◆ Work to complete ◆
Please repeat each entry. Match every word exactly.

◆ Record set ◆
First-principles data

clean Co(0001), reaction Ru(EtCp)2 → C14H17Ru* + H* (by C-H scission; Ru(EtCp)2 = bis(ethylcyclopentadienyl)ruthenium) at a full inhibitor layer of butanethiol (bound by BuSH → C4H9S* + ½ H2; 6.1 per nm²), 1.47 nm² surface unit cell, gas-phase pressure of 10 Pa; transition-state theory on optB88-vdW//r2SCAN+rVV10 (remark: not checked against measurements; a surface atom is drawn up, over an unknown barrier; from a constrained structure, not a true saddle; with estimated vibrations); Arrhenius activation energy for reaction from the adsorbed state (250 °C) 4.87 eV; log10 of the rate constant from the adsorbed state in s⁻¹ at 250 °C -33.9; log10 of the reaction probability per surface collision at 250 °C -46.6
one Mn atom on free-standing monolayer h-BN with a single B vacancy, at 2% biaxial tension; HSE06+rVV10 on r2SCAN+rVV10 geometries (remark: the same calculation in r2SCAN+rVV10 missed its lab check); adsorption energy at the most stable site, relative to the isolated atom (positive = bound) 7.80 eV; transition-state energy for penetration relative to the free atom -7.38 eV
Ag(111) slab, initially bare, with I surface coverage of 6.9 atoms per square nanometre, 0.86 nm² slab cell; r2SCAN+rVV10 (remark: a rebuilt layer, which a real surface needn't reach); mean QTAIM (Bader) atomic charge of added I bonded to 5 Ag -0.29 e; average I–Ag distance for added I with 5 bonded Ag neighbours 3.047 Å
one Na adatom on free-standing monolayer 1T-PtSe2 with one Pt vacancy, transition state for permeation through the layer; r2SCAN+rVV10; deformation energy, E_def, of the 2D sheet 1.38 eV
amorphous In-Ga-O with In:Ga = 1:5, Ga atom (bonded to 5 O; to 4 O without the defect; 3.57 Å from the defect) at interstitial H (charge -1; as a hydroxyl; nearest metals Ga at 2.4 Å, Ga at 2.7 Å, In at 2.7 Å, Ga at 2.9 Å and Ga at 3.6 Å); r2SCAN meta-GGA (remark: not checked against measurements; a learned potential made the glass; metals trap two of the electrons, and in HSE06 such forms are almost never as stable as charge +1; includes a lasting rearrangement of the glass; without the cell's charged background, about 0.2 eV higher per unit of positive charge; with the core hole its sign may differ); initial-state Ga 1s core-level shift (CLS) from the mean Ga binding energy in the defect-free film 0.28 eV; change in the atom's initial-state Ga 1s binding energy on introducing the defect 0.24 eV
S adatom on Cu(111); r2SCAN+rVV10; nearest Cu neighbor distance at the minimum-energy binding site 2.21 Å; height above the topmost atom of the clean surface at the most stable adsorption site 1.65 Å; Bader charge in the most favourable adsorption site -0.64 e; adatom spin moment magnitude (Hirshfeld) at the preferred adsorption site 0.00 Bohr magnetons; E_hcp − E_fcc 0.040 eV
a free-standing (001) film of 6 cation layers cut from tetragonal (P42/nmc) HfO2, indexed on a 3.6 × 3.6 × 5.2 Å cell, 2×1 cell, bare; r2SCAN+rVV10 (remark: not checked against measurements; it may have no barrier to the lower form; only metastable); surface stress f along the 10.08 Å cell axis (f > 0 for tension) 1.38 N/m; surface stress τ transverse to the 10.08 Å unit-cell edge (τ > 0 tensile) 1.38 N/m; absolute off-diagonal component of the surface stress tensor, with one axis along the 10.08 Å cell edge 5.46 N/m
aqueous cleavage of the Si-H bond of Si(OSiH3)3-H (a cluster model of silicon's native oxide) by HO2⁻ (keeping its O-O bond), 3 extra explicit H2O, [etchant] = 1 M, associative pathway; ωB97M-V/SMD//B3LYP-D4 (remark: this method missed its lab check; the change with temperature is unreliable); maximum Gibbs energy rise from the reactants or any minimum to a later transition state at 80 °C 61.0 kJ mol⁻¹; lg(k/s⁻¹) per bond from Eyring theory at 80 °C and c(etchant) = 1 mol/L 3.8
vacuum-separated Hf0.5Zr0.5O2 (001) slab containing 6 cation planes and constructed from the non-centrosymmetric orthorhombic structure (space group Pca2_1), polar along c, alternating Hf/Zr cation planes, 26 Å² surface cell with 1 O per face exchanged for 2 F each, faces named after the polarization direction as cut; one-shot HSE06 on r2SCAN+rVV10 orbitals and geometries (remark: not checked against measurements; the film left that phase as it relaxed, and what it became depends on the search; rough, as the bare film leaves this phase); total-energy change per oxygen atom of the bare film replaced by 2 F, with uptake of HF and release of H2O (exothermic if negative) -2.484 eV
clean Mo(110), reaction MoCl5 → MoCl4* + Cl* at a full inhibitor layer of isopropanol (bound by iPrOH → C3H7O* + ½ H2; 3.9 per nm²), in-plane cell area 1.54 nm²; r2SCAN+rVV10 (remark: other bonds change too; the inhibitors move aside, over an unknown barrier); shorter reacting Mo-Cl distance at the transition state 3.11 Å; transition-state Mo-Cl distance of the reacting pairs, longer of the two 3.61 Å; Mo–Mo distance at the reaction center in the transition-state structure 2.64 Å
w-Al0.75Sc0.25N with 12.5% Ti and 4.17% compensating vacancies on the cation sublattice, no applied stress, one SQS realization with cell contents Al28Sc12Ti6N48; r2SCAN+rVV10; ECN of Al 4.0; mean Al bond length 1.899 Å; ECN of Ti 4.0; mean Ti bond length 1.953 Å; ECN of Sc 4.2; mean Sc bond length 2.096 Å
bare Ru(0001), tetrakis(dimethylamido)hafnium adsorbed on a full inhibitor layer of isopropanol (bound by iPrOH → C3H7O* + ½ H2; 3.8 per nm²), less one molecule per cell,, 1.57 nm² cell; r2SCAN+rVV10 (remark: it binds more strongly between the inhibitors; the inhibitors move aside, over an unknown barrier); shortest distance from the molecule's N to the surface's Ru 2.21 Å; shortest distance from the molecule's Hf to the surface's Ru 2.96 Å; height of the precursor's Hf relative to the undisturbed layer's topmost non-H atom -0.9 Å; total Bader charge of the adsorbed molecule 0.03 e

◆ Response area ◆
First-principles data

clean Co(0001), reaction Ru(EtCp)2 → C14H17Ru* + H* (by C-H scission; Ru(EtCp)2 = bis(ethylcyclopentadienyl)ruthenium) at a full inhibitor layer of butanethiol (bound by BuSH → C4H9S* + ½ H2; 6.1 per nm²), 1.47 nm² surface unit cell, gas-phase pressure of 10 Pa; transition-state theory on optB88-vdW//r2SCAN+rVV10 (remark: not checked against measurements; a surface atom is drawn up, over an unknown barrier; from a constrained structure, not a true saddle; with estimated vibrations); Arrhenius activation energy for reaction from the adsorbed state (250 °C) 4.87 eV; log10 of the rate constant from the adsorbed state in s⁻¹ at 250 °C -33.9; log10 of the reaction probability per surface collision at 250 °C -46.6
one Mn atom on free-standing monolayer h-BN with a single B vacancy, at 2% biaxial tension; HSE06+rVV10 on r2SCAN+rVV10 geometries (remark: the same calculation in r2SCAN+rVV10 missed its lab check); adsorption energy at the most stable site, relative to the isolated atom (positive = bound) 7.80 eV; transition-state energy for penetration relative to the free atom -7.38 eV
Ag(111) slab, initially bare, with I surface coverage of 6.9 atoms per square nanometre, 0.86 nm² slab cell; r2SCAN+rVV10 (remark: a rebuilt layer, which a real surface needn't reach); mean QTAIM (Bader) atomic charge of added I bonded to 5 Ag -0.29 e; average I–Ag distance for added I with 5 bonded Ag neighbours 3.047 Å
one Na adatom on free-standing monolayer 1T-PtSe2 with one Pt vacancy, transition state for permeation through the layer; r2SCAN+rVV10; deformation energy, E_def, of the 2D sheet 1.38 eV
amorphous In-Ga-O with In:Ga = 1:5, Ga atom (bonded to 5 O; to 4 O without the defect; 3.57 Å from the defect) at interstitial H (charge -1; as a hydroxyl; nearest metals Ga at 2.4 Å, Ga at 2.7 Å, In at 2.7 Å, Ga at 2.9 Å and Ga at 3.6 Å); r2SCAN meta-GGA (remark: not checked against measurements; a learned potential made the glass; metals trap two of the electrons, and in HSE06 such forms are almost never as stable as charge +1; includes a lasting rearrangement of the glass; without the cell's charged background, about 0.2 eV higher per unit of positive charge; with the core hole its sign may differ); initial-state Ga 1s core-level shift (CLS) from the mean Ga binding energy in the defect-free film 0.28 eV; change in the atom's initial-state Ga 1s binding energy on introducing the defect 0.24 eV
S adatom on Cu(111); r2SCAN+rVV10; nearest Cu neighbor distance at the minimum-energy binding site 2.21 Å; height above the topmost atom of the clean surface at the most stable adsorption site 1.65 Å; Bader charge in the most favourable adsorption site -0.64 e; adatom spin moment magnitude (Hirshfeld) at the preferred adsorption site 0.00 Bohr magnetons; E_hcp − E_fcc 0.040 eV
a free-standing (001) film of 6 cation layers cut from tetragonal (P42/nmc) HfO2, indexed on a 3.6 × 3.6 × 5.2 Å cell, 2×1 cell, bare; r2SCAN+rVV10 (remark: not checked against measurements; it may have no barrier to the lower form; only metastable); surface stress f along the 10.08 Å cell axis (f > 0 for tension) 1.38 N/m; surface stress τ transverse to the 10.08 Å unit-cell edge (τ > 0 tensile) 1.38 N/m; absolute off-diagonal component of the surface stress tensor, with one axis along the 10.08 Å cell edge 5.46 N/m
aqueous cleavage of the Si-H bond of Si(OSiH3)3-H (a cluster model of silicon's native oxide) by HO2⁻ (keeping its O-O bond), 3 extra explicit H2O, [etchant] = 1 M, associative pathway; ωB97M-V/SMD//B3LYP-D4 (remark: this method missed its lab check; the change with temperature is unreliable); maximum Gibbs energy rise from the reactants or any minimum to a later transition state at 80 °C 61.0 kJ mol⁻¹; lg(k/s⁻¹) per bond from Eyring theory at 80 °C and c(etchant) = 1 mol/L 3.8
vacuum-separated Hf0.5Zr0.5O2 (001) slab containing 6 cation planes and constructed from the non-centrosymmetric orthorhombic structure (space group Pca2_1), polar along c, alternating Hf/Zr cation planes, 26 Å² surface cell with 1 O per face exchanged for 2 F each, faces named after the polarization direction as cut; one-shot HSE06 on r2SCAN+rVV10 orbitals and geometries (remark: not checked against measurements; the film left that phase as it relaxed, and what it became depends on the search; rough, as the bare film leaves this phase); total-energy change per oxygen atom of the bare film replaced by 2 F, with uptake of HF and release of H2O (exothermic if negative) -2.484 eV
clean Mo(110), reaction MoCl5 → MoCl4* + Cl* at a full inhibitor layer of isopropanol (bound by iPrOH → C3H7O* + ½ H2; 3.9 per nm²), in-plane cell area 1.54 nm²; r2SCAN+rVV10 (remark: other bonds change too; the inhibitors move aside, over an unknown barrier); shorter reacting Mo-Cl distance at the transition state 3.11 Å; transition-state Mo-Cl distance of the reacting pairs, longer of the two 3.61 Å; Mo–Mo distance at the reaction center in the transition-state structure 2.64 Å
w-Al0.75Sc0.25N with 12.5% Ti and 4.17% compensating vacancies on the cation sublattice, no applied stress, one SQS realization with cell contents Al28Sc12Ti6N48; r2SCAN+rVV10; ECN of Al 4.0; mean Al bond length 1.899 Å; ECN of Ti 4.0; mean Ti bond length 1.953 Å; ECN of Sc 4.2; mean Sc bond length 2.096 Å
bare Ru(0001), tetrakis(dimethylamido)hafnium adsorbed on a full inhibitor layer of isopropanol (bound by iPrOH → C3H7O* + ½ H2; 3.8 per nm²), less one molecule per cell,, 1.57 nm² cell; r2SCAN+rVV10 (remark: it binds more strongly between the inhibitors; the inhibitors move aside, over an unknown barrier); shortest distance from the molecule's N to the surface's Ru 2.21 Å; shortest distance from the molecule's Hf to the surface's Ru 2.96 Å; height of the precursor's Hf relative to the undisturbed layer's topmost non-H atom -0.9 Å; total Bader charge of the adsorbed molecule 0.03 e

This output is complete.